Problem to work on
Reproduce, without any change, the span of lines from the opening of the records below to the line containing "Estimates from a network trained on simulations for", inclusive.

Information given
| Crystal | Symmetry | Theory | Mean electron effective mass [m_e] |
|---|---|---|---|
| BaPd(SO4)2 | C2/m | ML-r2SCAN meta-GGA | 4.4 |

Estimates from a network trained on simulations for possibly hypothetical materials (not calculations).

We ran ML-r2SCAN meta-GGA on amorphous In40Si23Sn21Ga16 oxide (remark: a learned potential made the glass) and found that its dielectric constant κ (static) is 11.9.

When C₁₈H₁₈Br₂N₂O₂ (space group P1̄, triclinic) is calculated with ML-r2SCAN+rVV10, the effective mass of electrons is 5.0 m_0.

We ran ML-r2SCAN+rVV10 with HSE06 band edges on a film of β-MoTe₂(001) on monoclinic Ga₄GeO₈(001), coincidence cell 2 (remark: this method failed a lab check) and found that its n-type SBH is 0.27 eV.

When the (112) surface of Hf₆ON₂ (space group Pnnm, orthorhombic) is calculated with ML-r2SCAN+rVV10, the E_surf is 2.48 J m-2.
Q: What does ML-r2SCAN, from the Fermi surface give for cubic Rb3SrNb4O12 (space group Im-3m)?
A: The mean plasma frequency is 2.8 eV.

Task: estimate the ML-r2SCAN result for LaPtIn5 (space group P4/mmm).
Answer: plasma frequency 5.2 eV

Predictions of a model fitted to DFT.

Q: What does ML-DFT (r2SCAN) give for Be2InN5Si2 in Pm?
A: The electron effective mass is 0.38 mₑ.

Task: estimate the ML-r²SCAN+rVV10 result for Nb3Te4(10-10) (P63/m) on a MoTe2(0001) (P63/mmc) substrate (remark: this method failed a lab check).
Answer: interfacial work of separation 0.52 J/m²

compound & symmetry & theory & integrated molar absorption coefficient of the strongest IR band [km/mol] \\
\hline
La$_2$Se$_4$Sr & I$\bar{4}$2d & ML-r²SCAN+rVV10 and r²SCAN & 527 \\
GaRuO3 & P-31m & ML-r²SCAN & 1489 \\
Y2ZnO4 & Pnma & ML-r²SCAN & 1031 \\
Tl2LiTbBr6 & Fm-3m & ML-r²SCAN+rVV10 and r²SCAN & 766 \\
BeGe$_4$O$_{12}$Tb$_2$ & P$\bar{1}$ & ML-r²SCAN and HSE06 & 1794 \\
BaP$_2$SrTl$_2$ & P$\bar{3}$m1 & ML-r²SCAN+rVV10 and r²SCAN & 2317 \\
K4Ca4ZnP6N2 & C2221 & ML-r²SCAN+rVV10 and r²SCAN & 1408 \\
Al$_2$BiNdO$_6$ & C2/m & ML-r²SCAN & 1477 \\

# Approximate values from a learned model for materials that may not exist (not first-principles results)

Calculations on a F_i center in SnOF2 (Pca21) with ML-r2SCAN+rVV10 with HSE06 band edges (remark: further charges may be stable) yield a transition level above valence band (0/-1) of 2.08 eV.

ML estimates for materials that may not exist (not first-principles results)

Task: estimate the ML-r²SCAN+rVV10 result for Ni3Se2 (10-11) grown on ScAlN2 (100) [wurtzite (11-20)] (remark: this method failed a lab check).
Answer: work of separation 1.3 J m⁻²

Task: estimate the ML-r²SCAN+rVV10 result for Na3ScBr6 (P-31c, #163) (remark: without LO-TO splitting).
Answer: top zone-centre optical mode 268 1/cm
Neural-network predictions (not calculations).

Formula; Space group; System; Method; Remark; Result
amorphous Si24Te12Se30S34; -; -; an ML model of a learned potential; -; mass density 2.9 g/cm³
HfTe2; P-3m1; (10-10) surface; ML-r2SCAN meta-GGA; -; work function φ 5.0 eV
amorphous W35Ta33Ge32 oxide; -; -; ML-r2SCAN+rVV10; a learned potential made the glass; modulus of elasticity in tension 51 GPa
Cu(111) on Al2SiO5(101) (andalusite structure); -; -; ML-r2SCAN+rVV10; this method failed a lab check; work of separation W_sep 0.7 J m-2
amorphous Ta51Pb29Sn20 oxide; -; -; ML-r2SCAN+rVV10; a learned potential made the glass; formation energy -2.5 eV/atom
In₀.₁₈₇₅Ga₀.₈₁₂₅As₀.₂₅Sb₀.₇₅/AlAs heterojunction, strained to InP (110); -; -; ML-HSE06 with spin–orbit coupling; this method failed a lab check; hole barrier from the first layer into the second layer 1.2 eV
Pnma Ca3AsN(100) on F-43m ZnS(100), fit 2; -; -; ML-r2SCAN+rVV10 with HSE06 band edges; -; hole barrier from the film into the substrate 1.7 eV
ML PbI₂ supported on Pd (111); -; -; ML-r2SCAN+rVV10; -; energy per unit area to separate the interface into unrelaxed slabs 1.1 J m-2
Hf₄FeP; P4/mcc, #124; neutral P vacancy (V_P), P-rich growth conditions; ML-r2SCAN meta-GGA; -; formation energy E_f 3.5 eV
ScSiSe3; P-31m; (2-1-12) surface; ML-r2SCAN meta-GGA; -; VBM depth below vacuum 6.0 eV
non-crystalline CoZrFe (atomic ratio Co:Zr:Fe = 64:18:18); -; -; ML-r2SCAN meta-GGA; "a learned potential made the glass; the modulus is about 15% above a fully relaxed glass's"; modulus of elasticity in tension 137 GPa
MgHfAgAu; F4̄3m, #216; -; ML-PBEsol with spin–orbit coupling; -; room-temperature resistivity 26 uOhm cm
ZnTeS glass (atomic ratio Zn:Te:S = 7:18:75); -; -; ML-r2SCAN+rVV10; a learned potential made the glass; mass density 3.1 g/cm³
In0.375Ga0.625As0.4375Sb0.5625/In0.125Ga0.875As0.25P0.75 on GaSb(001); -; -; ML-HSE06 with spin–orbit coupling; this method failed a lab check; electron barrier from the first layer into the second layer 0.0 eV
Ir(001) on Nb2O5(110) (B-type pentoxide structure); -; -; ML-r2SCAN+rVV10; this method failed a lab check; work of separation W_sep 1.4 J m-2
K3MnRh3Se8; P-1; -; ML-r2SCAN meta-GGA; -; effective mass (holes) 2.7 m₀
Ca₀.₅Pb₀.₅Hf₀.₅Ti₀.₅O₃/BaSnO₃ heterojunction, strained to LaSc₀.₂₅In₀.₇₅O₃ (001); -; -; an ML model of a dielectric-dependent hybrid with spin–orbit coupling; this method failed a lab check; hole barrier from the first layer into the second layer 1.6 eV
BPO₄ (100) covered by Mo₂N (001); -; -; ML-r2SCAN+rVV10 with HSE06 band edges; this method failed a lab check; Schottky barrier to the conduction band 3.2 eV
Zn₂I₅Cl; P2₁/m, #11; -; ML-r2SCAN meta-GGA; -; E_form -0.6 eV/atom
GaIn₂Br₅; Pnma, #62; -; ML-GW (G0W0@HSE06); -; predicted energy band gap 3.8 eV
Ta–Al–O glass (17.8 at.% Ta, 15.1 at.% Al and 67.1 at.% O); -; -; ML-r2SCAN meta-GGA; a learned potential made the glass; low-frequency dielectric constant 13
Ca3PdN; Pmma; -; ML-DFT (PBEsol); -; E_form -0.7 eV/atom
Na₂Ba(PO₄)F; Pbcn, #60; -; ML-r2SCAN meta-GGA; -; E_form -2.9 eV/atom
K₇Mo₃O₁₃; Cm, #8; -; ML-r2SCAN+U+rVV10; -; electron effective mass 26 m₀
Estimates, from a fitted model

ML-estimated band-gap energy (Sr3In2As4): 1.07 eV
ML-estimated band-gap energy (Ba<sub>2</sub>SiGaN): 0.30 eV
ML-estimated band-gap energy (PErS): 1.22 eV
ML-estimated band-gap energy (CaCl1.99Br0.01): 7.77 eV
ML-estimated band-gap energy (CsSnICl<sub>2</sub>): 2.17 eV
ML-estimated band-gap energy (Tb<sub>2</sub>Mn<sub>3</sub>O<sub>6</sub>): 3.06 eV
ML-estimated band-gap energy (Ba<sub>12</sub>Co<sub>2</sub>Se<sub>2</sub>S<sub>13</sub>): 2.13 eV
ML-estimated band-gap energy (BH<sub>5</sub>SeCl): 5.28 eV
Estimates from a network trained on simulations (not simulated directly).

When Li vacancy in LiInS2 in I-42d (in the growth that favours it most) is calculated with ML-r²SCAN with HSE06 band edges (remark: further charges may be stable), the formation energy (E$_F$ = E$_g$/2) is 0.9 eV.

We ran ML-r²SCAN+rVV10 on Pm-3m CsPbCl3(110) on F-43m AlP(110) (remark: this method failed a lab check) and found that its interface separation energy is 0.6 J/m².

Response
| Crystal | Symmetry | Theory | Mean electron effective mass [m_e] |
|---|---|---|---|
| BaPd(SO4)2 | C2/m | ML-r2SCAN meta-GGA | 4.4 |

Estimates from a network trained on simulations for possibly hypothetical materials (not calculations).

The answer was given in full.